__Task details__
Copy out the listing below so that each line matches exactly.

__Task inputs__
Relaxed structures from a DFT study of the aqueous equilibrium [Sn(OH)4(H2O)2] + C5H8O2 ⇌ [Sn(C5H7O2)(OH)3(H2O)] + 2 H2O; ligand, in any protonation state: acetylacetonate

They can include metastable forms and fragments. Learned potentials proposed many of the starting structures.

A dissolved species (5 C, 12 H, 6 O and 1 Sn atoms, singlet), relaxed in B3LYP-D4 in a continuum of water:
24
pbc="F F F"
Sn -1.595 -0.529 0.495
C 2.703 -1.273 1.207
C 1.488 -0.566 0.687
O 0.367 -1.126 0.988
C 1.626 0.61 -0.067
C 0.584 1.376 -0.611
C 0.889 2.618 -1.391
O -0.672 1.101 -0.5
H 2.631 -1.352 2.304
H 3.632 -0.759 0.933
H 2.716 -2.301 0.808
H 2.64 0.965 -0.243
H 0.466 2.52 -2.404
H 1.966 2.812 -1.458
H 0.387 3.475 -0.913
O -0.999 -1.495 -1.522
O -1.673 0.454 2.264
O -3.373 -0.015 -0.32
O -2.131 -2.403 1.017
H -1.477 -2.323 -1.704
H -1.152 -0.925 -2.296
H -2.577 0.752 2.45
H -3.36 0.904 -0.631
H -3.088 -2.519 0.907

A dissolved species (5 C, 10 H, 5 O and 1 Sn atoms, singlet), relaxed in B3LYP-D4 in a continuum of water:
21
pbc="F F F"
Sn -0.497 -0.997 1.586
C -1.871 1.261 -1.92
C -0.873 0.673 -0.973
O -1.403 0.057 0.044
C 0.496 0.808 -1.203
C 1.52 0.312 -0.375
C 2.957 0.55 -0.722
O 1.322 -0.353 0.708
H -2.529 0.459 -2.294
H -1.387 1.768 -2.763
H -2.509 1.975 -1.373
H 0.798 1.353 -2.095
H 3.432 1.115 0.097
H 3.07 1.1 -1.663
H 3.476 -0.42 -0.789
O 0.246 -0.172 3.241
O -2.317 -1.328 2.392
O 0.043 -2.842 1.052
H -0.395 -0.243 3.968
H -2.964 -1.59 1.717
H -0.613 -3.487 1.366

A dissolved species (5 C, 12 H, 6 O and 1 Sn atoms, singlet), relaxed in B3LYP-D4 in a continuum of water:
24
pbc="F F F"
Sn 0.624 1.159 1.15
C 1.781 -2.435 -1.147
C 0.87 -1.384 -0.588
O 1.461 -0.474 0.108
C -0.509 -1.439 -0.84
C -1.474 -0.528 -0.384
C -2.917 -0.717 -0.739
O -1.228 0.507 0.347
H 2.54 -1.951 -1.783
H 2.317 -2.924 -0.318
H 1.237 -3.188 -1.73
H -0.865 -2.268 -1.449
H -3.275 0.177 -1.276
H -3.08 -1.608 -1.357
H -3.508 -0.795 0.188
O -0.257 2.846 1.83
O 2.52 1.831 1.299
O 0.464 -0.041 2.775
O 0.692 2.093 -0.964
H 0.203 0.473 3.555
H 2.543 2.655 1.809
H -1.224 2.76 1.831
H -0.177 2.374 -1.299
H 1.264 2.878 -1.018

A dissolved species (5 C, 12 H, 6 O and 1 Sn atoms, singlet), relaxed in B3LYP-D4 in a continuum of water:
24
pbc="F F F"
Sn 0.475 1.15 1.166
C 1.707 -2.273 -1.349
C 0.774 -1.304 -0.689
O 1.352 -0.394 0.019
C -0.613 -1.429 -0.864
C -1.598 -0.602 -0.305
C -3.047 -0.862 -0.585
O -1.37 0.409 0.461
H 1.174 -3.02 -1.949
H 2.412 -1.716 -1.988
H 2.306 -2.779 -0.574
H -0.957 -2.248 -1.494
H -3.488 0.032 -1.056
H -3.195 -1.732 -1.236
H -3.576 -1.018 0.369
O -0.581 2.793 1.688
O 2.374 1.796 1.435
O 0.245 -0.023 2.801
O 0.499 2.102 -0.942
H 0.994 0.088 3.407
H 2.383 2.6 1.978
H 0.001 3.456 2.094
H 0.43 3.072 -0.925
H 1.296 1.902 -1.463

A dissolved species with 12 outer waters (5 C, 36 H, 18 O and 1 Sn atoms, singlet), relaxed in B3LYP-D4 in a continuum of water:
60
pbc="F F F"
Sn -0.145 -0.219 -0.388
C 4.052 -1.504 0.191
C 2.923 -0.611 -0.229
O 1.749 -1.087 -0.004
C 3.189 0.636 -0.815
C 2.233 1.572 -1.235
C 2.666 2.877 -1.832
O 0.957 1.418 -1.144
H 3.962 -1.707 1.271
H 5.033 -1.062 -0.021
H 3.959 -2.471 -0.329
H 4.235 0.905 -0.951
H 2.159 3.018 -2.8
H 3.753 2.931 -1.967
H 2.337 3.696 -1.173
O 0.193 -1.028 -2.413
O -0.124 0.679 1.441
O -1.888 0.606 -1.015
O -0.887 -2.043 0.122
H -0.507 -1.706 -2.618
H 0.155 -0.318 -3.128
H -0.923 0.424 1.971
H -1.75 1.331 -1.665
H -1.782 -1.974 0.522
O -3.792 -1.101 -1.642
H -3.101 -0.391 -1.476
H -4.554 -0.654 -2.039
O -0.472 4.511 -1.106
H -0.278 4.078 -0.234
H -1.127 5.196 -0.907
O 0.146 0.916 -4.186
H -0.29 0.694 -5.023
H -0.423 1.609 -3.768
O 0.675 -3.727 1.506
H 0.079 -3.118 0.989
H 0.111 -4.469 1.769
O -1.746 -2.912 -2.363
H -2.57 -2.38 -2.355
H -1.458 -2.854 -1.421
O 1.348 -2.254 3.748
H 1.147 -2.767 2.929
H 1.656 -1.369 3.44
O -3.551 -1.804 0.987
H -4.011 -2.623 1.226
H -3.824 -1.595 0.06
O 2.076 0.286 2.911
H 1.262 0.47 2.365
H 2.026 0.905 3.654
O 0.148 3.35 1.283
H 0.016 2.364 1.349
H -0.353 3.724 2.023
O -1.445 2.679 -2.838
H -1.093 3.386 -2.232
H -2.22 3.063 -3.274
O -2.334 -0.097 2.875
H -1.939 -0.701 3.55
H -2.811 -0.684 2.25
O -1.099 -1.666 4.777
H -0.205 -1.918 4.418
H -1.542 -2.507 4.966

__Finished task__
Relaxed structures from a DFT study of the aqueous equilibrium [Sn(OH)4(H2O)2] + C5H8O2 ⇌ [Sn(C5H7O2)(OH)3(H2O)] + 2 H2O; ligand, in any protonation state: acetylacetonate

They can include metastable forms and fragments. Learned potentials proposed many of the starting structures.

A dissolved species (5 C, 12 H, 6 O and 1 Sn atoms, singlet), relaxed in B3LYP-D4 in a continuum of water:
24
pbc="F F F"
Sn -1.595 -0.529 0.495
C 2.703 -1.273 1.207
C 1.488 -0.566 0.687
O 0.367 -1.126 0.988
C 1.626 0.61 -0.067
C 0.584 1.376 -0.611
C 0.889 2.618 -1.391
O -0.672 1.101 -0.5
H 2.631 -1.352 2.304
H 3.632 -0.759 0.933
H 2.716 -2.301 0.808
H 2.64 0.965 -0.243
H 0.466 2.52 -2.404
H 1.966 2.812 -1.458
H 0.387 3.475 -0.913
O -0.999 -1.495 -1.522
O -1.673 0.454 2.264
O -3.373 -0.015 -0.32
O -2.131 -2.403 1.017
H -1.477 -2.323 -1.704
H -1.152 -0.925 -2.296
H -2.577 0.752 2.45
H -3.36 0.904 -0.631
H -3.088 -2.519 0.907

A dissolved species (5 C, 10 H, 5 O and 1 Sn atoms, singlet), relaxed in B3LYP-D4 in a continuum of water:
21
pbc="F F F"
Sn -0.497 -0.997 1.586
C -1.871 1.261 -1.92
C -0.873 0.673 -0.973
O -1.403 0.057 0.044
C 0.496 0.808 -1.203
C 1.52 0.312 -0.375
C 2.957 0.55 -0.722
O 1.322 -0.353 0.708
H -2.529 0.459 -2.294
H -1.387 1.768 -2.763
H -2.509 1.975 -1.373
H 0.798 1.353 -2.095
H 3.432 1.115 0.097
H 3.07 1.1 -1.663
H 3.476 -0.42 -0.789
O 0.246 -0.172 3.241
O -2.317 -1.328 2.392
O 0.043 -2.842 1.052
H -0.395 -0.243 3.968
H -2.964 -1.59 1.717
H -0.613 -3.487 1.366

A dissolved species (5 C, 12 H, 6 O and 1 Sn atoms, singlet), relaxed in B3LYP-D4 in a continuum of water:
24
pbc="F F F"
Sn 0.624 1.159 1.15
C 1.781 -2.435 -1.147
C 0.87 -1.384 -0.588
O 1.461 -0.474 0.108
C -0.509 -1.439 -0.84
C -1.474 -0.528 -0.384
C -2.917 -0.717 -0.739
O -1.228 0.507 0.347
H 2.54 -1.951 -1.783
H 2.317 -2.924 -0.318
H 1.237 -3.188 -1.73
H -0.865 -2.268 -1.449
H -3.275 0.177 -1.276
H -3.08 -1.608 -1.357
H -3.508 -0.795 0.188
O -0.257 2.846 1.83
O 2.52 1.831 1.299
O 0.464 -0.041 2.775
O 0.692 2.093 -0.964
H 0.203 0.473 3.555
H 2.543 2.655 1.809
H -1.224 2.76 1.831
H -0.177 2.374 -1.299
H 1.264 2.878 -1.018

A dissolved species (5 C, 12 H, 6 O and 1 Sn atoms, singlet), relaxed in B3LYP-D4 in a continuum of water:
24
pbc="F F F"
Sn 0.475 1.15 1.166
C 1.707 -2.273 -1.349
C 0.774 -1.304 -0.689
O 1.352 -0.394 0.019
C -0.613 -1.429 -0.864
C -1.598 -0.602 -0.305
C -3.047 -0.862 -0.585
O -1.37 0.409 0.461
H 1.174 -3.02 -1.949
H 2.412 -1.716 -1.988
H 2.306 -2.779 -0.574
H -0.957 -2.248 -1.494
H -3.488 0.032 -1.056
H -3.195 -1.732 -1.236
H -3.576 -1.018 0.369
O -0.581 2.793 1.688
O 2.374 1.796 1.435
O 0.245 -0.023 2.801
O 0.499 2.102 -0.942
H 0.994 0.088 3.407
H 2.383 2.6 1.978
H 0.001 3.456 2.094
H 0.43 3.072 -0.925
H 1.296 1.902 -1.463

A dissolved species with 12 outer waters (5 C, 36 H, 18 O and 1 Sn atoms, singlet), relaxed in B3LYP-D4 in a continuum of water:
60
pbc="F F F"
Sn -0.145 -0.219 -0.388
C 4.052 -1.504 0.191
C 2.923 -0.611 -0.229
O 1.749 -1.087 -0.004
C 3.189 0.636 -0.815
C 2.233 1.572 -1.235
C 2.666 2.877 -1.832
O 0.957 1.418 -1.144
H 3.962 -1.707 1.271
H 5.033 -1.062 -0.021
H 3.959 -2.471 -0.329
H 4.235 0.905 -0.951
H 2.159 3.018 -2.8
H 3.753 2.931 -1.967
H 2.337 3.696 -1.173
O 0.193 -1.028 -2.413
O -0.124 0.679 1.441
O -1.888 0.606 -1.015
O -0.887 -2.043 0.122
H -0.507 -1.706 -2.618
H 0.155 -0.318 -3.128
H -0.923 0.424 1.971
H -1.75 1.331 -1.665
H -1.782 -1.974 0.522
O -3.792 -1.101 -1.642
H -3.101 -0.391 -1.476
H -4.554 -0.654 -2.039
O -0.472 4.511 -1.106
H -0.278 4.078 -0.234
H -1.127 5.196 -0.907
O 0.146 0.916 -4.186
H -0.29 0.694 -5.023
H -0.423 1.609 -3.768
O 0.675 -3.727 1.506
H 0.079 -3.118 0.989
H 0.111 -4.469 1.769
O -1.746 -2.912 -2.363
H -2.57 -2.38 -2.355
H -1.458 -2.854 -1.421
O 1.348 -2.254 3.748
H 1.147 -2.767 2.929
H 1.656 -1.369 3.44
O -3.551 -1.804 0.987
H -4.011 -2.623 1.226
H -3.824 -1.595 0.06
O 2.076 0.286 2.911
H 1.262 0.47 2.365
H 2.026 0.905 3.654
O 0.148 3.35 1.283
H 0.016 2.364 1.349
H -0.353 3.724 2.023
O -1.445 2.679 -2.838
H -1.093 3.386 -2.232
H -2.22 3.063 -3.274
O -2.334 -0.097 2.875
H -1.939 -0.701 3.55
H -2.811 -0.684 2.25
O -1.099 -1.666 4.777
H -0.205 -1.918 4.418
H -1.542 -2.507 4.966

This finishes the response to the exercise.